**What to produce**
Please repeat, unchanged, the lines at the top of the listing below, ending with the one that has "Zn 4.136 5.826 13.771".

**Data extract**

Relaxed structures: F-43m ZnS(100) on Pnma Ba3GeO(010)

4 cells of ZnS(100) on 1 of Ba3GeO(010), with [01-1] along [001]; the film is strained by −0.1% and −1.1% in the plane and +0.8% along its normal. The learned potential PET-MAD placed the film on the substrate, for up to three pairs of terminations. DFT then relaxed up to 6 Å on each side of the interface, with the rest of the substrate held and the rest of the film rigid, and the same atoms of each slab alone.

The strained slab of F-43m ZnS(100) alone (28 S and 28 Zn atoms), relaxed in r2SCAN+rVV10:
56
Lattice="7.5074 0 0 0 7.5859 0 0 0 30.24" pbc="T T F"
Zn 6.011 0.138 6.719
Zn 2.258 3.931 6.719
S 2.258 1.818 6.934
S 6.012 2.251 6.934
S 6.012 5.611 6.934
S 2.258 6.043 6.934
Zn 0.381 2.033 8.341
Zn 4.135 2.034 8.341
Zn 0.382 5.827 8.341
Zn 4.135 5.826 8.341
S 0.37 0.137 9.704
S 4.148 0.137 9.704
S 0.394 3.93 9.704
S 4.124 3.93 9.704
Zn 2.259 0.137 11.057
Zn 6.013 0.137 11.074
Zn 2.259 3.93 11.074
Zn 6.013 3.93 11.057
S 2.259 2.033 12.408
S 6.013 2.033 12.408
S 2.259 5.826 12.408
S 6.013 5.826 12.408
Zn 0.383 2.033 13.771
Zn 4.136 2.033 13.771
Zn 0.383 5.826 13.771
Zn 4.136 5.826 13.771
S 0.383 0.137 15.115
S 4.136 0.137 15.115
S 0.383 3.93 15.115
S 4.136 3.93 15.115
Zn 2.259 0.137 16.478
Zn 6.013 0.137 16.478
Zn 2.259 3.93 16.478
Zn 6.013 3.93 16.478
S 2.259 2.033 17.822
S 6.013 2.033 17.822
S 2.259 5.826 17.822
S 6.013 5.826 17.822
Zn 0.383 2.034 19.184
Zn 4.136 2.035 19.164
Zn 0.383 5.828 19.164
Zn 4.137 5.827 19.184
S 0.38 0.122 20.523
S 4.134 0.153 20.524
S 0.38 3.946 20.524
S 4.134 3.916 20.523
Zn 2.257 0.139 21.895
Zn 6.011 0.14 21.895
Zn 2.257 3.933 21.895
Zn 6.011 3.932 21.895
S 2.03 2.036 23.286
S 6.236 2.036 23.29
S 2.482 5.829 23.29
S 5.783 5.829 23.286
Zn 4.132 2.038 23.5
Zn 0.379 5.831 23.5

The interface (30 Ba, 10 Ge, 10 O, 28 S and 28 Zn atoms), relaxed in r2SCAN+rVV10:
106
Lattice="7.5074 0 0 0 7.5859 0 0 0 60.48" pbc="T T F"
O 4.145 3.684 6.505
Ba 5.199 1.669 6.567
Ba 5.694 5.381 6.674
Ba 2.91 3.92 8.645
Ba 0.664 0.147 8.825
Ge 7.208 3.423 8.803
Ge 3.862 7.307 8.901
Ba 5.843 5.399 11.032
Ba 5.333 1.646 11.057
O 0.057 7.572 11.387
O 3.684 3.782 11.482
Ba 1.61 2.164 11.877
Ba 2.143 5.957 11.877
Ge 3.682 0.236 14.15
Ba 4.296 3.687 14.15
Ge 0.071 4.029 14.15
Ba 6.965 7.48 14.15
Ba 1.61 2.164 16.422
Ba 2.143 5.957 16.422
O 0 0 16.825
O 3.754 3.793 16.825
Ba 5.364 1.629 17.228
Ba 5.897 5.422 17.228
Ba 0.542 0.106 19.5
Ge 7.436 3.557 19.5
Ba 3.212 3.899 19.5
Ge 3.825 7.35 19.5
Ba 5.364 1.629 21.773
Ba 5.897 5.422 21.773
O 0 0 22.175
O 3.754 3.793 22.175
Ba 1.61 2.164 22.578
Ba 2.143 5.957 22.578
Ge 3.682 0.236 24.851
Ba 4.296 3.687 24.851
Ge 0.071 4.029 24.851
Ba 6.965 7.48 24.851
Ba 1.61 2.164 27.123
Ba 2.143 5.957 27.123
O 3.795 3.914 27.31
O 7.503 0.113 27.518
Ba 5.779 5.678 27.914
Ba 5.386 1.956 27.991
Ge 0.102 3.757 29.743
Ge 3.887 7.534 29.964
Ba 0.521 0.306 30.301
Ba 3.007 4.387 31.103
Ba 6.456 4.644 32.707
O 4.373 3.356 32.847
S 1.668 6.698 32.957
Ba 4.222 1.031 33.14
S 7.384 2.249 34.347
Zn 0.322 7.387 34.571
Zn 6.007 6.495 35.781
Zn 5.812 2.7 35.922
Zn 1.288 2.741 36.11
S 1.563 0.673 36.926
S 1.57 4.782 36.884
S 5.221 0.804 37.033
S 5.312 4.628 36.979
Zn 7.219 0.819 38.335
Zn 3.347 4.614 38.316
Zn 7.283 4.64 38.339
Zn 3.34 0.811 38.394
S 3.418 2.733 39.689
S 7.184 2.729 39.676
S 3.43 6.49 39.703
S 7.179 6.523 39.693
Zn 1.55 2.722 41.052
Zn 5.304 2.722 41.052
Zn 1.55 6.515 41.052
Zn 5.304 6.515 41.052
S 1.55 0.826 42.396
S 5.304 0.826 42.396
S 1.55 4.619 42.396
S 5.304 4.619 42.396
Zn 3.427 0.826 43.759
Zn 7.181 0.826 43.759
Zn 3.427 4.619 43.759
Zn 7.181 4.619 43.759
S 3.427 2.722 45.103
S 7.181 2.722 45.103
S 3.427 6.515 45.103
S 7.181 6.515 45.103
Zn 1.55 2.722 46.466
Zn 5.304 2.722 46.466
Zn 1.55 6.515 46.466
Zn 5.304 6.515 46.466
S 1.548 0.826 47.822
S 5.301 0.826 47.793
S 1.548 4.619 47.793
S 5.301 4.619 47.822
Zn 3.45 0.829 49.17
Zn 7.152 0.829 49.168
Zn 3.399 4.622 49.168
Zn 7.204 4.622 49.17
S 3.421 2.725 50.523
S 7.178 2.725 50.525
S 3.424 6.518 50.525
S 7.175 6.518 50.523
Zn 1.548 2.272 51.809
Zn 5.3 3.175 51.808
Zn 5.302 6.065 51.809
Zn 1.546 6.968 51.808
S 1.545 0.826 53.419
S 5.299 4.619 53.419

The strained slab of F-43m ZnS(100) alone (28 S and 28 Zn atoms), relaxed in r2SCAN+rVV10:
56
Lattice="7.5074 0 0 0 7.5859 0 0 0 33.6" pbc="T T F"
S 7.352 3.052 7.115
S 3.598 6.844 7.115
Zn 1.273 3.056 8.746
Zn 5.921 3.055 8.744
Zn 2.168 6.848 8.744
Zn 5.026 6.849 8.746
S 1.722 1.159 10.02
S 5.475 1.159 10.02
S 1.721 4.952 10.02
S 5.475 4.951 10.02
Zn 7.352 1.134 11.394
Zn 3.598 1.181 11.395
Zn 3.598 4.927 11.394
Zn 7.352 4.974 11.395
S 3.599 3.054 12.746
S 7.353 3.054 12.727
S 3.599 6.847 12.727
S 7.353 6.847 12.746
Zn 1.722 3.053 14.098
Zn 5.476 3.053 14.098
Zn 1.722 6.846 14.098
Zn 5.476 6.846 14.098
S 1.722 1.157 15.441
S 5.476 1.157 15.441
S 1.722 4.95 15.441
S 5.476 4.95 15.441
Zn 3.599 1.157 16.805
Zn 7.353 1.157 16.805
Zn 3.599 4.95 16.805
Zn 7.353 4.95 16.805
S 3.599 3.053 18.148
S 7.353 3.053 18.148
S 3.599 6.846 18.148
S 7.353 6.846 18.148
Zn 1.722 3.053 19.512
Zn 5.476 3.053 19.512
Zn 1.722 6.846 19.512
Zn 5.476 6.846 19.512
S 5.473 1.158 20.838
S 1.72 4.95 20.838
S 1.72 1.157 20.867
S 5.474 4.95 20.867
Zn 3.622 1.16 22.215
Zn 7.325 1.16 22.213
Zn 3.571 4.953 22.213
Zn 7.376 4.953 22.215
S 3.594 3.057 23.568
S 7.35 3.056 23.57
S 3.597 6.849 23.57
S 7.347 6.85 23.568
Zn 1.72 2.603 24.854
Zn 5.472 3.506 24.853
Zn 5.474 6.396 24.854
Zn 1.719 7.299 24.853
S 1.717 1.157 26.464
S 5.471 4.95 26.464

Relaxed structures from a DFT study of a Si dangling bond (backed by three C) near the interface of SiO2 on 4H-SiC(11-20)

They can include metastable forms and reference structures, such as a clean host or a free molecule. Learned potentials proposed many of the starting structures, and made any amorphous part.

A reaction's end (C80H5O57Si106, charge +1), relaxed in HSE06:
248
Lattice="10.6618 0 0 0 10.0772 0 0.455 0.5969 26.1351" pbc="T T T"
C 8.116 2.105 0.535
Si 2.801 0.141 0.631
C 2.828 2.071 0.58
C 6.415 9.53 0.633
Si 8.128 0.187 0.747
Si 4.557 5.188 0.742
C 4.546 7.069 0.665
C 10.049 7.219 0.748
Si 6.332 7.623 0.667
Si 1.021 2.634 0.768
C 0.937 4.529 0.787
C 6.337 4.595 0.829
Si 9.926 5.353 0.799
C 1.079 9.51 0.757
Si 6.466 2.783 0.946
Si 1.174 7.666 0.903
Si 5.453 0.124 2.186
Si 0.137 0.162 2.238
C 5.458 2.026 2.237
Si 3.682 2.669 2.187
Si 9.05 2.731 2.179
C 7.268 7.115 2.221
Si 9.054 7.766 2.247
C 3.677 9.614 2.203
C 9.024 9.653 2.248
C 0.131 2.049 2.264
C 3.684 4.547 2.251
C 9.032 4.62 2.28
Si 1.908 5.16 2.303
Si 7.263 5.238 2.339
Si 3.718 7.707 2.262
C 1.984 7.029 2.381
C 2.801 2.054 3.738
C 8.135 2.085 3.726
C 6.361 9.614 3.736
Si 2.804 0.161 3.761
Si 8.133 0.188 3.778
Si 1.019 2.677 3.806
Si 6.358 2.684 3.81
C 1.02 4.557 3.826
C 6.351 4.571 3.819
Si 4.577 5.199 3.797
Si 9.918 5.213 3.825
C 4.614 7.096 3.78
C 9.918 7.112 3.79
Si 1.04 7.716 3.837
Si 6.379 7.729 3.78
C 1.033 9.606 3.771
Si 0.137 0.164 5.32
Si 5.465 0.16 5.3
C 0.132 2.055 5.326
C 5.462 2.054 5.313
Si 3.684 2.681 5.301
Si 9.023 2.692 5.309
C 3.69 4.57 5.322
C 9.021 4.578 5.336
C 7.257 7.101 5.312
Si 3.701 7.72 5.32
Si 9.028 7.731 5.328
C 3.692 9.609 5.296
C 9.017 9.622 5.306
Si 1.916 5.201 5.351
Si 7.247 5.207 5.352
C 1.925 7.095 5.353
Si 2.8 0.164 6.845
C 2.797 2.058 6.832
C 8.127 2.064 6.838
C 4.589 7.097 6.844
C 6.354 9.613 6.834
Si 8.13 0.17 6.851
Si 1.02 2.683 6.871
Si 6.352 2.685 6.863
C 1.025 4.571 6.874
C 6.355 4.573 6.868
Si 4.581 5.204 6.864
Si 9.915 5.208 6.873
C 9.918 7.103 6.856
Si 1.032 7.724 6.879
Si 6.361 7.724 6.853
C 1.023 9.613 6.852
C 5.46 2.06 8.39
C 10.789 2.063 8.404
Si 3.682 2.683 8.379
Si 9.015 2.688 8.391
C 3.692 4.571 8.391
C 9.023 4.576 8.393
Si 1.918 5.205 8.412
Si 7.249 5.206 8.404
C 1.923 7.1 8.4
C 7.254 7.101 8.38
Si 3.697 7.722 8.382
Si 9.027 7.727 8.394
C 3.687 9.61 8.376
C 9.016 9.616 8.38
Si 5.461 10.243 8.383
Si 10.792 10.246 8.396
C 2.788 2.055 9.9
C 8.12 2.063 9.921
Si 6.345 2.685 9.94
C 1.031 4.574 9.943
C 6.361 4.574 9.933
Si 4.587 5.202 9.931
Si 9.919 5.207 9.927
C 4.594 7.095 9.899
C 9.925 7.102 9.919
Si 1.034 7.728 9.936
Si 6.368 7.726 9.918
C 1.015 9.619 9.93
C 6.348 9.615 9.915
Si 2.792 10.24 9.92
Si 8.124 10.245 9.921
Si 1.014 2.687 9.954
Si 3.668 2.678 11.434
C 7.283 7.103 11.439
Si 3.706 7.711 11.43
C 9.008 9.62 11.449
C 5.444 2.065 11.475
C 10.773 2.079 11.508
Si 9.003 2.69 11.462
C 3.697 4.561 11.458
C 9.035 4.577 11.453
Si 1.932 5.209 11.479
Si 7.259 5.206 11.466
C 1.932 7.102 11.458
Si 9.052 7.734 11.459
C 3.679 9.601 11.451
Si 5.442 10.25 11.454
Si 10.783 10.257 11.474
C 2.733 2.033 12.907
C 4.652 7.035 12.895
C 8.083 2.046 12.988
Si 6.33 2.686 13.034
C 1.082 4.621 13.046
C 6.379 4.569 13.015
Si 4.599 5.158 13.004
Si 9.952 5.231 12.967
C 9.956 7.113 12.997
Si 1.075 7.744 13.011
Si 6.385 7.739 12.951
C 0.999 9.62 13.004
C 6.305 9.629 12.982
Si 2.765 10.232 12.987
Si 8.083 10.226 12.982
Si 1.016 2.723 13.061
Si 3.568 2.595 14.429
Si 8.977 2.732 14.434
Si 3.86 7.684 14.393
C 9.036 4.612 14.471
Si 7.286 5.302 14.493
C 2.078 7.209 14.529
C 7.262 7.162 14.496
Si 9.022 7.702 14.521
C 3.714 9.525 14.482
C 8.987 9.558 14.46
Si 10.695 10.219 14.504
C 5.356 2.043 14.559
C 10.721 2.04 14.587
C 3.724 4.498 14.582
Si 1.993 5.329 14.594
Si 5.444 10.223 14.572
H 8.493 9.935 15.363
H 2.874 2.083 15.627
O 4.759 7.269 15.727
O 0.961 5.063 15.819
O 9.7 6.924 15.843
O 3.058 9.482 15.788
O 6.2 9.469 15.823
O 5.475 2.693 15.853
O 6.429 5.011 15.852
Si 10.017 5.317 15.905
O 0.56 9.468 15.853
O 8.455 2.343 15.956
O 0.334 2.439 15.973
Si 4.989 4.28 15.979
Si 6.293 7.825 15.965
Si 1.784 8.415 15.954
Si 9.686 2.814 16.927
O 9.604 4.43 17.208
O 4.359 4.594 17.42
O 6.928 7.501 17.428
O 1.662 7.633 17.352
O 9.686 2.08 18.331
Si 7.149 8.129 18.913
Si 4.542 4.282 18.981
Si 1.709 7.805 18.95
O 8.586 8.884 18.983
O 5.837 9.05 19.158
O 4.024 2.807 19.301
O 3.282 8.042 19.25
O 6.099 4.354 19.381
O 0.605 8.922 19.36
O 3.7 10.435 19.643
O 1.373 6.484 19.835
Si 9.31 2.13 19.892
O 3.708 5.312 19.875
Si 4.391 9.025 19.867
Si 9.814 9.226 20
O 7.761 2.479 20.133
O 7.193 7.091 20.147
Si 3.304 1.754 20.252
O 1.719 2.019 20.256
O 9.669 0.68 20.457
Si 6.875 3.714 20.643
O 10.161 3.216 20.728
Si 2.445 5.718 20.782
Si 0.983 3.002 21.299
O 7.735 4.877 21.342
O 1.725 4.425 21.416
O 9.702 8.443 21.404
O 4.589 8.66 21.431
Si 7.171 6.362 21.583
O 3.723 1.797 21.816
O 5.832 3.245 21.768
O 3.016 6.614 22.012
O 5.657 6.37 22.169
Si 4.401 7.37 22.38
Si 5.005 2.222 22.666
O 8.104 7.006 22.742
O 1.004 2.322 22.785
Si 8.98 8.355 22.829
O 5.908 0.952 23.037
O 7.971 9.563 23.198
Si 7.209 0.681 23.944
O 4.396 7.875 23.918
O 8.106 2.035 23.953
O 10.124 8.281 23.981
O 4.547 2.918 24.055
O 10.051 3.803 24.061
Si 0.861 3.145 24.155
O 2.219 4.042 24.344
O 7.573 4.532 24.485
Si 8.677 3.313 24.756
Si 3.611 3.672 25.12
Si 3.952 8.335 25.381
Si 10.305 8.976 25.416
H 6.085 3.203 25.495
Si 7.776 5.795 25.518
O 7.437 7.402 25.481
O 3.886 9.974 25.5
O 6.495 10.625 25.45
O 0.763 2.465 25.628
O 4.353 5.06 25.552
O 0.962 9.956 25.553
O 9.145 10.108 25.551
H 6.099 2.45 25.731
O 9.374 5.633 25.703
O 2.466 7.738 25.717
H 1.912 5.531 26.052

**Output of the exercise**
Relaxed structures: F-43m ZnS(100) on Pnma Ba3GeO(010)

4 cells of ZnS(100) on 1 of Ba3GeO(010), with [01-1] along [001]; the film is strained by −0.1% and −1.1% in the plane and +0.8% along its normal. The learned potential PET-MAD placed the film on the substrate, for up to three pairs of terminations. DFT then relaxed up to 6 Å on each side of the interface, with the rest of the substrate held and the rest of the film rigid, and the same atoms of each slab alone.

The strained slab of F-43m ZnS(100) alone (28 S and 28 Zn atoms), relaxed in r2SCAN+rVV10:
56
Lattice="7.5074 0 0 0 7.5859 0 0 0 30.24" pbc="T T F"
Zn 6.011 0.138 6.719
Zn 2.258 3.931 6.719
S 2.258 1.818 6.934
S 6.012 2.251 6.934
S 6.012 5.611 6.934
S 2.258 6.043 6.934
Zn 0.381 2.033 8.341
Zn 4.135 2.034 8.341
Zn 0.382 5.827 8.341
Zn 4.135 5.826 8.341
S 0.37 0.137 9.704
S 4.148 0.137 9.704
S 0.394 3.93 9.704
S 4.124 3.93 9.704
Zn 2.259 0.137 11.057
Zn 6.013 0.137 11.074
Zn 2.259 3.93 11.074
Zn 6.013 3.93 11.057
S 2.259 2.033 12.408
S 6.013 2.033 12.408
S 2.259 5.826 12.408
S 6.013 5.826 12.408
Zn 0.383 2.033 13.771
Zn 4.136 2.033 13.771
Zn 0.383 5.826 13.771
Zn 4.136 5.826 13.771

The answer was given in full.